» WHAT YOU NEED TO DO:
Please return only the lines from the one holding "of -2.40 eV." through the one holding "Within ML-r2SCAN+rVV10 with HSE06 band edges, Fd-3m", exactly as they appear in the records below, both ends included.

Stored data

Output of a DFT surrogate for materials that may not exist (not simulated directly):

Within ML-r2SCAN+rVV10 with HSE06 band edges, the NdSe<sub>2</sub>(100) [P2<sub>1</sub>/c]/CdSe(110) [F-43m] heterointerface (remark: 4f levels left out) is found to have a ΔE<sub>v</sub> (NdSe<sub>2</sub> relative to CdSe) of 0.66 eV.
Pm-3m Ca3BiN(110) on C2/c LuNbO4(010) was studied in ML-r2SCAN+rVV10 with HSE06 band edges, where its ΔE<sub>v</sub> (Ca<sub>3</sub>BiN relative to LuNbO<sub>4</sub>) equals 5.07 eV.
Within ML-r2SCAN+rVV10 with HSE06 band edges, the LaYO<sub>3</sub>(100) [Pnma]/GaAs(110) [F-43m] heterointerface is found to have a ΔE<sub>v</sub> (LaYO<sub>3</sub> relative to GaAs) of -2.88 eV.
the Ta<sub>3</sub>N<sub>5</sub>(110) [Cmcm]/ZnAl<sub>2</sub>O<sub>4</sub>(111) [Fd-3m] heterointerface was studied in ML-r2SCAN+rVV10 with HSE06 band edges, where its ΔE<sub>v</sub> (Ta<sub>3</sub>N<sub>5</sub> relative to ZnAl<sub>2</sub>O<sub>4</sub>) equals 1.53 eV.
Within ML-r2SCAN+rVV10 with HSE06 band edges, the Ca<sub>2</sub>V<sub>2</sub>O<sub>7</sub>(001) [P-1]/CoAl<sub>2</sub>O<sub>4</sub>(110) [Fd-3m] heterointerface is found to have a ΔE<sub>v</sub> (Ca<sub>2</sub>V<sub>2</sub>O<sub>7</sub> relative to CoAl<sub>2</sub>O<sub>4</sub>) of -1.81 eV.
the Na<sub>2</sub>O(111) [Fm-3m]/AlSb(110) [F-43m] heterointerface was studied in ML-r2SCAN+rVV10 with HSE06 band edges, where its ΔE<sub>v</sub> (Na<sub>2</sub>O relative to AlSb) equals -0.38 eV.
the AgCl(100) [Fm-3m]/CaHI(001) [P4/nmm] heterointerface, lattice match 2 was studied in ML-r2SCAN+rVV10 with HSE06 band edges, where its ΔE<sub>v</sub> (AgCl relative to CaHI) equals 0.96 eV.
Within ML-r2SCAN+rVV10 with HSE06 band edges, the La<sub>2</sub>O<sub>2</sub>S(01-11) [P-3m1]/SrTiN<sub>2</sub>(001) [P4/nmm] heterointerface is found to have a ΔE<sub>v</sub> (La<sub>2</sub>O<sub>2</sub>S relative to SrTiN<sub>2</sub>) of -1.55 eV.
the Ba<sub>2</sub>TiO<sub>4</sub>(10-1) [P2<sub>1</sub>/c]/Si(110) [Fd-3m] heterointerface was studied in ML-r2SCAN+rVV10 with HSE06 band edges, where its ΔE<sub>v</sub> (Ba<sub>2</sub>TiO<sub>4</sub> relative to Si) equals -3.54 eV.
Within ML-r2SCAN+rVV10 with HSE06 band edges, the BN(0001) [P6<sub>3</sub>/mmc]/Cu<sub>2</sub>ZnGeTe<sub>4</sub>(100) [I-4] heterointerface is found to have a ΔE<sub>v</sub> (BN relative to Cu<sub>2</sub>ZnGeTe<sub>4</sub>) of -1.61 eV.
the PaCl<sub>5</sub>(11-1) [C2/c]/Ca<sub>4</sub>P<sub>2</sub>O(101) [I4/mmm] heterointerface was studied in ML-r2SCAN+rVV10 with HSE06 band edges, where its ΔE<sub>v</sub> (PaCl<sub>5</sub> relative to Ca<sub>4</sub>P<sub>2</sub>O) equals -2.94 eV.
Within ML-r2SCAN+rVV10 with HSE06 band edges, P21/m ZrSe3(001) on Imma SiB3(100) is found to have a ΔE<sub>v</sub> (ZrSe<sub>3</sub> relative to SiB<sub>3</sub>) of 0.63 eV.
Within ML-r2SCAN+rVV10 with HSE06 band edges, I41/a HfGeO4(001) on P63mc ZnO(10-10) is found to have a ΔE<sub>v</sub> (HfGeO<sub>4</sub> relative to ZnO) of -1.61 eV.
Within ML-r2SCAN+rVV10 with HSE06 band edges, the TlSbTe<sub>2</sub>(0001) [R-3m]/LiI(111) [Fm-3m] heterointerface, lattice match 2 is found to have a ΔE<sub>v</sub> (TlSbTe<sub>2</sub> relative to LiI) of 1.81 eV.
Within ML-r2SCAN+rVV10 with HSE06 band edges, the Mg<sub>2</sub>GeO<sub>4</sub>(111) [Fd-3m]/BaNb<sub>2</sub>O<sub>6</sub>(001) [C222<sub>1</sub>] heterointerface is found to have a ΔE<sub>v</sub> (Mg<sub>2</sub>GeO<sub>4</sub> relative to BaNb<sub>2</sub>O<sub>6</sub>) of -0.08 eV.
R-3m CsICl2(10-11) on P63/mmc LaSeF(10-10) was studied in ML-r2SCAN+rVV10 with HSE06 band edges, where its ΔE<sub>v</sub> (CsICl<sub>2</sub> relative to LaSeF) equals -1.14 eV.
Within ML-r2SCAN+rVV10 with HSE06 band edges, the Fe<sub>2</sub>O<sub>3</sub>(0001) [R-3c]/BaAgP(11-20) [P6<sub>3</sub>/mmc] heterointerface is found to have a ΔE<sub>v</sub> (Fe<sub>2</sub>O<sub>3</sub> relative to BaAgP) of -2.40 eV.
Within ML-r2SCAN+rVV10 with HSE06 band edges, the BaMgF<sub>4</sub>(010) [Cmc2<sub>1</sub>]/SiGe(110) [F-43m] heterointerface is found to have a ΔE<sub>v</sub> (BaMgF<sub>4</sub> relative to SiGe) of -6.40 eV.
the LiF(100) [Fm-3m]/CsH(100) [Fm-3m] heterointerface was studied in ML-r2SCAN+rVV10 with HSE06 band edges, where its ΔE<sub>v</sub> (LiF relative to CsH) equals -4.76 eV.
Within ML-r2SCAN+rVV10 with HSE06 band edges, Fd-3m ZnCr2O4(111) on P-3m1 MgBr2(0001) is found to have a ΔE<sub>v</sub> (ZnCr<sub>2</sub>O<sub>4</sub> relative to MgBr<sub>2</sub>) of 1.82 eV.
the Ba<sub>3</sub>GeO(010) [Pnma]/MoSe<sub>2</sub>(0001) [P6<sub>3</sub>/mmc] heterointerface was studied in ML-r2SCAN+rVV10 with HSE06 band edges, where its ΔE<sub>v</sub> (Ba<sub>3</sub>GeO relative to MoSe<sub>2</sub>) equals 1.06 eV.
Within ML-r2SCAN+rVV10 with HSE06 band edges, the Li<sub>2</sub>CN<sub>2</sub>(101) [I4/mmm]/PoO<sub>2</sub>(111) [Fm-3m] heterointerface is found to have a ΔE<sub>v</sub> (Li<sub>2</sub>CN<sub>2</sub> relative to PoO<sub>2</sub>) of 1.04 eV.
Within ML-r2SCAN+rVV10 with HSE06 band edges, the AlP(100) [F-43m]/RuSe<sub>2</sub>(100) [Pa-3] heterointerface is found to have a ΔE<sub>v</sub> (AlP relative to RuSe<sub>2</sub>) of -0.11 eV.
P4/nmm NaMgAs(101) on P63mc InN(11-20) was studied in ML-r2SCAN+rVV10 with HSE06 band edges, where its ΔE<sub>v</sub> (NaMgAs relative to InN) equals 0.71 eV.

» WRITTEN RESPONSE:
Within ML-r2SCAN+rVV10 with HSE06 band edges, the Fe<sub>2</sub>O<sub>3</sub>(0001) [R-3c]/BaAgP(11-20) [P6<sub>3</sub>/mmc] heterointerface is found to have a ΔE<sub>v</sub> (Fe<sub>2</sub>O<sub>3</sub> relative to BaAgP) of -2.40 eV.
Within ML-r2SCAN+rVV10 with HSE06 band edges, the BaMgF<sub>4</sub>(010) [Cmc2<sub>1</sub>]/SiGe(110) [F-43m] heterointerface is found to have a ΔE<sub>v</sub> (BaMgF<sub>4</sub> relative to SiGe) of -6.40 eV.
the LiF(100) [Fm-3m]/CsH(100) [Fm-3m] heterointerface was studied in ML-r2SCAN+rVV10 with HSE06 band edges, where its ΔE<sub>v</sub> (LiF relative to CsH) equals -4.76 eV.
Within ML-r2SCAN+rVV10 with HSE06 band edges, Fd-3m ZnCr2O4(111) on P-3m1 MgBr2(0001) is found to have a ΔE<sub>v</sub> (ZnCr<sub>2</sub>O<sub>4</sub> relative to MgBr<sub>2</sub>) of 1.82 eV.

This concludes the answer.